• [Problem to work on] A single number is the answer here: the count of lines in the data below that include the word "vacancy".

──────────────────────────────

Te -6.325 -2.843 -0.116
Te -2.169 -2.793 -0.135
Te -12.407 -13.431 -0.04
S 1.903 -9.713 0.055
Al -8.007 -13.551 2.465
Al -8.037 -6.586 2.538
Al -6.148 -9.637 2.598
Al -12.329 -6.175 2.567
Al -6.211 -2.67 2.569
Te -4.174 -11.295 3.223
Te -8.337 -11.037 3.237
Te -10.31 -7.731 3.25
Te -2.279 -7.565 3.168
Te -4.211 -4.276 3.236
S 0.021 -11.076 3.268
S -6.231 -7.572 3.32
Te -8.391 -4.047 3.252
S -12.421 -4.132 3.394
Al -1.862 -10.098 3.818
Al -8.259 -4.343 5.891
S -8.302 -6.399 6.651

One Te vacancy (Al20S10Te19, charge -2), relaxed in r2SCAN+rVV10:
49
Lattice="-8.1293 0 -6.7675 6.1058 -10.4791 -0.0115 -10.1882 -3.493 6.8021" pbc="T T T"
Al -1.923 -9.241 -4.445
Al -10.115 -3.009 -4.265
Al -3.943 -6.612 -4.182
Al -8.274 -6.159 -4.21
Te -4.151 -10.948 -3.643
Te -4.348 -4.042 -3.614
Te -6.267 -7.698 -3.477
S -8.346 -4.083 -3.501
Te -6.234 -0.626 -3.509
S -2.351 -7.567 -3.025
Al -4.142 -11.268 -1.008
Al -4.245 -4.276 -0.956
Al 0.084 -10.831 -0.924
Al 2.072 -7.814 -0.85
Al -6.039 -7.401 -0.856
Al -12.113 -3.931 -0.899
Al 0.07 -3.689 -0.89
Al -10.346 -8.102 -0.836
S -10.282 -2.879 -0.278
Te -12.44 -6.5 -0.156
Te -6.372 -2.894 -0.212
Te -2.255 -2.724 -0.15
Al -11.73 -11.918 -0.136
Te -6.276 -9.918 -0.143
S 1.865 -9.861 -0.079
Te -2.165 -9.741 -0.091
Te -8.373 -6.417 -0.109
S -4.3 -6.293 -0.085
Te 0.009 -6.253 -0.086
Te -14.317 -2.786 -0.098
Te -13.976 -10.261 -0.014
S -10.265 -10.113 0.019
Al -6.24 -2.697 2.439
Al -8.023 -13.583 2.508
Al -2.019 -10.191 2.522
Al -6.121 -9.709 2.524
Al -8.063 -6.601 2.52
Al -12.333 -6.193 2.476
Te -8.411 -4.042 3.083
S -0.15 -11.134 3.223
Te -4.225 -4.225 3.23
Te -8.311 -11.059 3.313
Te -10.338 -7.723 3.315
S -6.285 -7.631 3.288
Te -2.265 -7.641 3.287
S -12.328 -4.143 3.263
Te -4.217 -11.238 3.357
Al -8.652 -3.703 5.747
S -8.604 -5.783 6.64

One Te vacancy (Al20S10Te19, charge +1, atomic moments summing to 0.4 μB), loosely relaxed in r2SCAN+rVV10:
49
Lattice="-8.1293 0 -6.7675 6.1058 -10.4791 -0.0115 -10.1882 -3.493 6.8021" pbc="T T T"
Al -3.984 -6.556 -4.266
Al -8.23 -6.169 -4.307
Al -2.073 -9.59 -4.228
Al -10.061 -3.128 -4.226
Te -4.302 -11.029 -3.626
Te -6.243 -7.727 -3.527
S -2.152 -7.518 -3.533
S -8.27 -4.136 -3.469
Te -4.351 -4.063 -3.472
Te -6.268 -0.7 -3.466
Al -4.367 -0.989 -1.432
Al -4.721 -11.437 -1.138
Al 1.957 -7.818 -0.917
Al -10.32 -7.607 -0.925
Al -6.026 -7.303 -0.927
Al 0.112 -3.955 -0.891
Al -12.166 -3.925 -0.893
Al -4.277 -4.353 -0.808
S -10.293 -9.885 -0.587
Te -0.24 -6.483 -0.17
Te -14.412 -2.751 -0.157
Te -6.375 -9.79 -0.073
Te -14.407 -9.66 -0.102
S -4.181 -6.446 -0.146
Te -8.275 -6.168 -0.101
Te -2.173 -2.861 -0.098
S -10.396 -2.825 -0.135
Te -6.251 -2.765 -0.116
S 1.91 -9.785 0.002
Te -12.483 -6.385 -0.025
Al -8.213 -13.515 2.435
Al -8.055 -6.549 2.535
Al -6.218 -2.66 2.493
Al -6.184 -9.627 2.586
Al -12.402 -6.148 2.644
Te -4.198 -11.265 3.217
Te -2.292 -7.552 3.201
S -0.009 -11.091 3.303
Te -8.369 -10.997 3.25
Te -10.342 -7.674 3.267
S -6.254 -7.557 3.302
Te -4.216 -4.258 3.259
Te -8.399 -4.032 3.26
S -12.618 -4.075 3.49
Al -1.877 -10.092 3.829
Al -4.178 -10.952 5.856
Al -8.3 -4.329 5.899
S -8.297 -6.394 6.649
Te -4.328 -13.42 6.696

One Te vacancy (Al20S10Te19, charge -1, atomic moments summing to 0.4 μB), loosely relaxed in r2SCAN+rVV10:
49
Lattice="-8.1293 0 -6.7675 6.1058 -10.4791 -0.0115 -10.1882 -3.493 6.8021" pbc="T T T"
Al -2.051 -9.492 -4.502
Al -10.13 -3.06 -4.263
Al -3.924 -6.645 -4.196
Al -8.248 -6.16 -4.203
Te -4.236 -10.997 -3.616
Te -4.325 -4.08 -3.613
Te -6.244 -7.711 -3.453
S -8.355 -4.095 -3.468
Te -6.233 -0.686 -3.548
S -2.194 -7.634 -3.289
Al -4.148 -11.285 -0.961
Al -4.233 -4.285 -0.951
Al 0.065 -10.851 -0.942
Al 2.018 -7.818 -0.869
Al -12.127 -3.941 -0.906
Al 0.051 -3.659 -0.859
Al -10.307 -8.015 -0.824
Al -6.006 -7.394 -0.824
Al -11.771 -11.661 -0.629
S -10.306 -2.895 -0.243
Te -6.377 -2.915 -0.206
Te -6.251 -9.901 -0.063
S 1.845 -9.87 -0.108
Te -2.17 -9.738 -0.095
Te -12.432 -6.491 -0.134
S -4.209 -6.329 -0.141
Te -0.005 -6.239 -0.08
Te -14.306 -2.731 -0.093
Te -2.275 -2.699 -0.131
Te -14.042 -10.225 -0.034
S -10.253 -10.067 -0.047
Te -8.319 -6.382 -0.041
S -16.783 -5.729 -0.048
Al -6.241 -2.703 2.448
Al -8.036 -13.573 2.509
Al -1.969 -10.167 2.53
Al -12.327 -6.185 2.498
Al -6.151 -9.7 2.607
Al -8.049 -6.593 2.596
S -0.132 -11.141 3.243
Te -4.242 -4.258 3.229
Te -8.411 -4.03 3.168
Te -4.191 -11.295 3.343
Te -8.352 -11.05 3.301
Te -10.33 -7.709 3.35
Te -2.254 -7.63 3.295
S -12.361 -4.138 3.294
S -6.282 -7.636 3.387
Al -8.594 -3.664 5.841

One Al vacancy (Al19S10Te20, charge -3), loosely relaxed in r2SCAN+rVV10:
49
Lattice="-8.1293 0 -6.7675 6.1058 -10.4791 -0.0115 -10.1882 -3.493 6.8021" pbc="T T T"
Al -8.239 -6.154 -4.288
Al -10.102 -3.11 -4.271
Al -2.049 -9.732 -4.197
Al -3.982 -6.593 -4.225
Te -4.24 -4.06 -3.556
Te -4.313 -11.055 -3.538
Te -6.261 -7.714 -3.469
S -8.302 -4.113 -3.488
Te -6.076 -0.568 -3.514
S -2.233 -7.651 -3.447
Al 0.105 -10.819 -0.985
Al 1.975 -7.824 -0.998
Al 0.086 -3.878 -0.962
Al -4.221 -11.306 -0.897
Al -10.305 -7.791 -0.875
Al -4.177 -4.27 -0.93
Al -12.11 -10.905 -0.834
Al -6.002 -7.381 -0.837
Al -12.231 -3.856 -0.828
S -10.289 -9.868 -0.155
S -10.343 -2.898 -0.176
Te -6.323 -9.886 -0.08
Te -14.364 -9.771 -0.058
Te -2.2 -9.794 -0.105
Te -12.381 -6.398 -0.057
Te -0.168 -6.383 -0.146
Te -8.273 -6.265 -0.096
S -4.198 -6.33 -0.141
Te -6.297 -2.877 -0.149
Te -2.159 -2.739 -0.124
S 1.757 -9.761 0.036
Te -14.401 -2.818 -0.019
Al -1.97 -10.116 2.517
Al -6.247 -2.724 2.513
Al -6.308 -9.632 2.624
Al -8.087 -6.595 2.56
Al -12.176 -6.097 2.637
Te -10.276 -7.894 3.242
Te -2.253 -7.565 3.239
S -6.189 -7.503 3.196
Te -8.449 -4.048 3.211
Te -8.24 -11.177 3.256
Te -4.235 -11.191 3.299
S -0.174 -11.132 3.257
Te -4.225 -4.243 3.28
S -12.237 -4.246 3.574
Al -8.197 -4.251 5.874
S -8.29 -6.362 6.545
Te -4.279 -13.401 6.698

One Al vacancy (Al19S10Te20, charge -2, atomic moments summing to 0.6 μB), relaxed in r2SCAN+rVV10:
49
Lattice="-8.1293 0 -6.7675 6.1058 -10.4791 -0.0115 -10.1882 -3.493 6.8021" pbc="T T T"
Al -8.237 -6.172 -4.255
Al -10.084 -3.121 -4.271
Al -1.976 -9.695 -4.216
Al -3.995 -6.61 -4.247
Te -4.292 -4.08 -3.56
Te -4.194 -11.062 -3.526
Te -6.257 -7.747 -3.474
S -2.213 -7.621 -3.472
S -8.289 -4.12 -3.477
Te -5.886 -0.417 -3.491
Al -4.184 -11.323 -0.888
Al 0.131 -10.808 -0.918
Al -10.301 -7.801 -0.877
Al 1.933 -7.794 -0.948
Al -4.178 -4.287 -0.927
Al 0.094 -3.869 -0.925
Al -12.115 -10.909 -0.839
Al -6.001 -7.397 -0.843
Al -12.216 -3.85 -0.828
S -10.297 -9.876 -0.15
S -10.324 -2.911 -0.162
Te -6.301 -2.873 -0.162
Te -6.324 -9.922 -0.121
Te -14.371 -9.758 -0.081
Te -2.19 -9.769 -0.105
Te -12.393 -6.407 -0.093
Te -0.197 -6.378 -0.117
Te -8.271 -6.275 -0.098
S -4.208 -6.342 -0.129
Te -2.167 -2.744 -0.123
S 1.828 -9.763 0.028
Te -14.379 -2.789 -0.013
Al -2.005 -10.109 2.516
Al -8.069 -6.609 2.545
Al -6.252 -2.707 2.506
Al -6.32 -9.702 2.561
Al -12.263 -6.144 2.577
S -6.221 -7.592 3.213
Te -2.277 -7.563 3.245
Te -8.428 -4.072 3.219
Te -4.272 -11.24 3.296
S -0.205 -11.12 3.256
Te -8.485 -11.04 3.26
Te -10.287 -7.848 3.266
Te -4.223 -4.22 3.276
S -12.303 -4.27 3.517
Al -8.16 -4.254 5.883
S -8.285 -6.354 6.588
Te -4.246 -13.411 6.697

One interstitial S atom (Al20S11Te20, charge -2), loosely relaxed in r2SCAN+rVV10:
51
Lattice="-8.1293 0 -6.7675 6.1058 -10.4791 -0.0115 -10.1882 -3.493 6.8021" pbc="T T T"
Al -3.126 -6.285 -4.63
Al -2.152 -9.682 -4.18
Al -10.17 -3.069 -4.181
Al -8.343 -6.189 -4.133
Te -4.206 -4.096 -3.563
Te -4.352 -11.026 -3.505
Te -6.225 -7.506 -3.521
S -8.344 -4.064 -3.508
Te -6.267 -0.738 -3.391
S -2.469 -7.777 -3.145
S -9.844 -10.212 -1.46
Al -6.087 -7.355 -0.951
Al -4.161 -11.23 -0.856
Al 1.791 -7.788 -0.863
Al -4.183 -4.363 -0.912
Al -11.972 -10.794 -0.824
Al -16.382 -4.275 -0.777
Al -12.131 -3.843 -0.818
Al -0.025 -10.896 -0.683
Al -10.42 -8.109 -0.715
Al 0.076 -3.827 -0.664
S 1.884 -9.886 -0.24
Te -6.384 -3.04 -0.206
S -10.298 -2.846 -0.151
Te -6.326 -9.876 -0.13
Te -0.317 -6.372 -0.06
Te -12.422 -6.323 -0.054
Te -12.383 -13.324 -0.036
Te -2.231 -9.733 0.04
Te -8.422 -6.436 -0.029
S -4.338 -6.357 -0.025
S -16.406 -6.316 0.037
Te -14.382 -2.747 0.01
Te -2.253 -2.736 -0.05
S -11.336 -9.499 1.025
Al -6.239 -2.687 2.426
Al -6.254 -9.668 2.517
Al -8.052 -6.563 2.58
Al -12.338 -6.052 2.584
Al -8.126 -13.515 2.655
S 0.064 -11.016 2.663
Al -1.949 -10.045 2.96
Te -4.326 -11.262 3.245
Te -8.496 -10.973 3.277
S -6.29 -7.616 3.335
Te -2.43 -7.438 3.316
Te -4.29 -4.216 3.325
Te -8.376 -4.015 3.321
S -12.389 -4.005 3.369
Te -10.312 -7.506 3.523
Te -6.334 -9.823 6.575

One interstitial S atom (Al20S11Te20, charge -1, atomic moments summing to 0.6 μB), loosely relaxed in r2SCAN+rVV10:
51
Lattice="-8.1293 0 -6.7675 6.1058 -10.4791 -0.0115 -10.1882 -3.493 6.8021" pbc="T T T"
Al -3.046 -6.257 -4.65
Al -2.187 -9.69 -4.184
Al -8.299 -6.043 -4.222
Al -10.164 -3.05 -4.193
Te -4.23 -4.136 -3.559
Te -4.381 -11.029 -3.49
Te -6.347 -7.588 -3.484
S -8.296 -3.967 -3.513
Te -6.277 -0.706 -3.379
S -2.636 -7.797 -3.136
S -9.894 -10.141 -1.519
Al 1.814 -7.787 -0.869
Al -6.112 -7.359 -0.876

──────────────────────────────

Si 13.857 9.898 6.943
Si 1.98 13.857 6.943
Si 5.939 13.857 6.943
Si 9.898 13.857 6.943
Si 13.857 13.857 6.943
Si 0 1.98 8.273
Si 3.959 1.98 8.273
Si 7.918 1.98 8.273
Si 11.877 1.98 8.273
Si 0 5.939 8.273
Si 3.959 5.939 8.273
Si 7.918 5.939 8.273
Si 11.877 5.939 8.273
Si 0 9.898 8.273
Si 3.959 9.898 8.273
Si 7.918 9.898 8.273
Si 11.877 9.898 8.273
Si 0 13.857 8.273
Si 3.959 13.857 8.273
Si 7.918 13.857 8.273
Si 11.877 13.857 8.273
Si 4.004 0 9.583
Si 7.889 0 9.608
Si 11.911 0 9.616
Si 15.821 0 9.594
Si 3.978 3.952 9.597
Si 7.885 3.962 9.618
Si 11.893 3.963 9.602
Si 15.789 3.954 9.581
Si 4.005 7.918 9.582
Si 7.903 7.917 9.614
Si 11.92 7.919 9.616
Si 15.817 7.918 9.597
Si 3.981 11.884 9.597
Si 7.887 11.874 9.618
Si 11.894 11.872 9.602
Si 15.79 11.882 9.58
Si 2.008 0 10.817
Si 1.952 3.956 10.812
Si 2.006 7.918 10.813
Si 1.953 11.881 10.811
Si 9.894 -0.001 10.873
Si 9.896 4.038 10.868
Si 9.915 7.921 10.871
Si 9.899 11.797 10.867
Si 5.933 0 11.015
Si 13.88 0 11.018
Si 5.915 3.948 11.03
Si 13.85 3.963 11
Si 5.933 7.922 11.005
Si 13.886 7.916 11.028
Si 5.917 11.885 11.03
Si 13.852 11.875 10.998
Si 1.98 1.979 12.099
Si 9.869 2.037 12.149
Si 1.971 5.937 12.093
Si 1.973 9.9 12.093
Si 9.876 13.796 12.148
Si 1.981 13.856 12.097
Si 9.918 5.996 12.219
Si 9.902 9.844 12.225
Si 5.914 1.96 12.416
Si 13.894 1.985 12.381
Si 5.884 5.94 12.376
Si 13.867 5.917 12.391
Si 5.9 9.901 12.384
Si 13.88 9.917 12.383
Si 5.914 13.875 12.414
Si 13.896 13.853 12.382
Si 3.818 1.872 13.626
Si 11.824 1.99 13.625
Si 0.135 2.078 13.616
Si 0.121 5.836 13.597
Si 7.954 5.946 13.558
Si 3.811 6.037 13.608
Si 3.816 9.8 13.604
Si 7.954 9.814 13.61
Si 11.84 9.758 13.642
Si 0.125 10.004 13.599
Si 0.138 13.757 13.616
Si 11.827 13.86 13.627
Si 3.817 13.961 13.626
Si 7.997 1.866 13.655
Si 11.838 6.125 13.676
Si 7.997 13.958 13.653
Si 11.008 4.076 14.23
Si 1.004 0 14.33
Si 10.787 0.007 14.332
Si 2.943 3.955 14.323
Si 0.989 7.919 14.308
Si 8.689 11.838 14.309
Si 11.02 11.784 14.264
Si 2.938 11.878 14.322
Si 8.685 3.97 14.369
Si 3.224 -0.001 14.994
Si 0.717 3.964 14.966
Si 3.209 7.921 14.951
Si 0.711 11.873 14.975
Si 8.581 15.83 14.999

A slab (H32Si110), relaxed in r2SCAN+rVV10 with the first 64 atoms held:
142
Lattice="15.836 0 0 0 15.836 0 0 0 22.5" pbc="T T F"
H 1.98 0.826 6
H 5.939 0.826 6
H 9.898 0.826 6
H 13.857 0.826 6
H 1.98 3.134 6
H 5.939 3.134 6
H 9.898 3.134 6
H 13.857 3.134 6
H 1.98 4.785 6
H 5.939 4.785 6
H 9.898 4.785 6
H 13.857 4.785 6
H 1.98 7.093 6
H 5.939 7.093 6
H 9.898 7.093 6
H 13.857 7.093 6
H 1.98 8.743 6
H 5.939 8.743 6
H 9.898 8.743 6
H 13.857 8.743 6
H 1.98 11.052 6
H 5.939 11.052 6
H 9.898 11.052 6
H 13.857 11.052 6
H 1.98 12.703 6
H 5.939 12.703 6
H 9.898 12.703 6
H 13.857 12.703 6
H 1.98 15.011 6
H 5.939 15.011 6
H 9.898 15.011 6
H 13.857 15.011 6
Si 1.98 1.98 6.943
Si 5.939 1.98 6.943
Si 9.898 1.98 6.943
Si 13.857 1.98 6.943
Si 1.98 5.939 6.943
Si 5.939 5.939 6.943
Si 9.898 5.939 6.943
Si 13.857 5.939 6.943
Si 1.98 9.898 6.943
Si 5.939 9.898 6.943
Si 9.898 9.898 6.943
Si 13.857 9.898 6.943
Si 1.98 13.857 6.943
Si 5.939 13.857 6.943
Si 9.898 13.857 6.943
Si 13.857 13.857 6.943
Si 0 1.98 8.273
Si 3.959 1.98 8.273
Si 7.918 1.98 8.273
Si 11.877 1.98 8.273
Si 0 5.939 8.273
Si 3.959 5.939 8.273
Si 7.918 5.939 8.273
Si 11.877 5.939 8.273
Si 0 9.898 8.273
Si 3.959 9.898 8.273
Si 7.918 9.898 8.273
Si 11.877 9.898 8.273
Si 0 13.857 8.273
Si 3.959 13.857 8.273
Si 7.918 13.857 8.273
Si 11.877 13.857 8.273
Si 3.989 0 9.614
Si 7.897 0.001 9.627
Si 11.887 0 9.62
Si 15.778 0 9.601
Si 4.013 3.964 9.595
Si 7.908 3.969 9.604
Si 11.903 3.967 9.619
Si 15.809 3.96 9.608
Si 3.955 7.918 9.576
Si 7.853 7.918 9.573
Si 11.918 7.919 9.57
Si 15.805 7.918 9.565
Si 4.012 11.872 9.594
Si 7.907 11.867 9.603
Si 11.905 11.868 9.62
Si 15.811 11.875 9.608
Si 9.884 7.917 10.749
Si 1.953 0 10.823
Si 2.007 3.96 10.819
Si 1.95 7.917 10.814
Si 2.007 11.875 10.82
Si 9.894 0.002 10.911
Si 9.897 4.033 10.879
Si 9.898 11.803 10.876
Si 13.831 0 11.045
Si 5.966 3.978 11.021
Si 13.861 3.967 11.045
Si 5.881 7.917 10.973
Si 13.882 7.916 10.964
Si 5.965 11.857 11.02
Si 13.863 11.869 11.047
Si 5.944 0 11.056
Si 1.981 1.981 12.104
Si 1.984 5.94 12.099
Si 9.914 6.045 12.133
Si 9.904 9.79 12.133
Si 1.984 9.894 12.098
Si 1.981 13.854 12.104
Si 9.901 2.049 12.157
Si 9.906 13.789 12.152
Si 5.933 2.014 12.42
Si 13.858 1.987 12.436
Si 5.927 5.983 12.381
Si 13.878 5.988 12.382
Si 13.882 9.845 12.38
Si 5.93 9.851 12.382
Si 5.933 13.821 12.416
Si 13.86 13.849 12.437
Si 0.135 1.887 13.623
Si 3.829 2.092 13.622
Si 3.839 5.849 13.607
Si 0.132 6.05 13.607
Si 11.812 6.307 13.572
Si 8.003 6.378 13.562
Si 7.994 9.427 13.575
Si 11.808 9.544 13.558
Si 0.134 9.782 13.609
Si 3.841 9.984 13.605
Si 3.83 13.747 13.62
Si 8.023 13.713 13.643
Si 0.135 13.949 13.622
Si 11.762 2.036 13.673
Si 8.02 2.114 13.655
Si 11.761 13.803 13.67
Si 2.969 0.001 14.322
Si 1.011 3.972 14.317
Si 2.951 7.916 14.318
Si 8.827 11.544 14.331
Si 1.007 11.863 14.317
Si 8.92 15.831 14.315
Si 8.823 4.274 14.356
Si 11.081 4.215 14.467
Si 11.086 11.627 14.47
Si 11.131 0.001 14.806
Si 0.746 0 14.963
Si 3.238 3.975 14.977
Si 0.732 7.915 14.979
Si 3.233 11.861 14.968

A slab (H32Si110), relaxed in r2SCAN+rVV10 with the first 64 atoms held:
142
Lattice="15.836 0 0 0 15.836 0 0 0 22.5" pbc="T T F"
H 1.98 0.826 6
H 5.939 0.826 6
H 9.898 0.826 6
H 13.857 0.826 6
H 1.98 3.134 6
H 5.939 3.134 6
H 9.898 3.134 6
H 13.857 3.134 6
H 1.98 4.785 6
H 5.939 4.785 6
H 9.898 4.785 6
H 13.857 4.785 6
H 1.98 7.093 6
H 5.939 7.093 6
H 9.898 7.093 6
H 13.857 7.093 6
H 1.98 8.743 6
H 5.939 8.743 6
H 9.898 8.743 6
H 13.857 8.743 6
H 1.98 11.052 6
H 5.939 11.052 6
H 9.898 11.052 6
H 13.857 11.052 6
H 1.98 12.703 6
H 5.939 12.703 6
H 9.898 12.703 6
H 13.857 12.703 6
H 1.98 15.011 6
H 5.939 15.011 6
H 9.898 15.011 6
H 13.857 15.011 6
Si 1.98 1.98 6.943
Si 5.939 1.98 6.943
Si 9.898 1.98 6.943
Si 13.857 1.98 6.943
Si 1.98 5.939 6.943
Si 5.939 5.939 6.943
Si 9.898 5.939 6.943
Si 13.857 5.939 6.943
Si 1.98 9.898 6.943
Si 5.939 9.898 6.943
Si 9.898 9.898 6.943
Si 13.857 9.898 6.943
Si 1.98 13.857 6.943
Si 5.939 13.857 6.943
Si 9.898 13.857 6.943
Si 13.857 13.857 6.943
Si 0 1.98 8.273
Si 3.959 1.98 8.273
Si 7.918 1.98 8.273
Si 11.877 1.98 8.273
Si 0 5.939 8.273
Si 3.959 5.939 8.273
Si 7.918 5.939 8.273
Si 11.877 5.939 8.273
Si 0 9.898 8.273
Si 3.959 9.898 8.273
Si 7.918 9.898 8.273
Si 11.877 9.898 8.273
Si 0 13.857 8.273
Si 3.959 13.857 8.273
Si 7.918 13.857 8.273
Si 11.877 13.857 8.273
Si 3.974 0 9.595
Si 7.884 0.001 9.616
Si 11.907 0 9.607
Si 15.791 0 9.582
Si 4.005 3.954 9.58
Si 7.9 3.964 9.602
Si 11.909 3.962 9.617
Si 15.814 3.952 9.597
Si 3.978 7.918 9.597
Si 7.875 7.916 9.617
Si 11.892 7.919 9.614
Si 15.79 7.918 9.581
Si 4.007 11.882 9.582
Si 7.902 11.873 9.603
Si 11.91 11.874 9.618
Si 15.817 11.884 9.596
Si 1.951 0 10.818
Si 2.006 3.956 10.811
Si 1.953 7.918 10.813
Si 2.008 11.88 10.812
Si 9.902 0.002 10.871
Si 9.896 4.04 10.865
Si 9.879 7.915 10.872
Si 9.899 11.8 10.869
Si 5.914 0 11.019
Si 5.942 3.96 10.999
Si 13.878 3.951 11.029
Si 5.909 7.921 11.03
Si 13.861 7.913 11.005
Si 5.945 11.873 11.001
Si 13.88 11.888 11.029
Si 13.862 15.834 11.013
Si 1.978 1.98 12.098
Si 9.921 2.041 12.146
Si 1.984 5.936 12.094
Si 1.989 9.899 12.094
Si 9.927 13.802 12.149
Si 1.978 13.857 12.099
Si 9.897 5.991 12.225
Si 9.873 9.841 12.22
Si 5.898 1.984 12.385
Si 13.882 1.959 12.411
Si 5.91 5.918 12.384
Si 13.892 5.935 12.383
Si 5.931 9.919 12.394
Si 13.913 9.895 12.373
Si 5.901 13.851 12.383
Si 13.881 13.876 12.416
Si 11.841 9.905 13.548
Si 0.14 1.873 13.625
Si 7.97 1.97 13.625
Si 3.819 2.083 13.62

──────────────────────────────

• [Result for this exercise] 5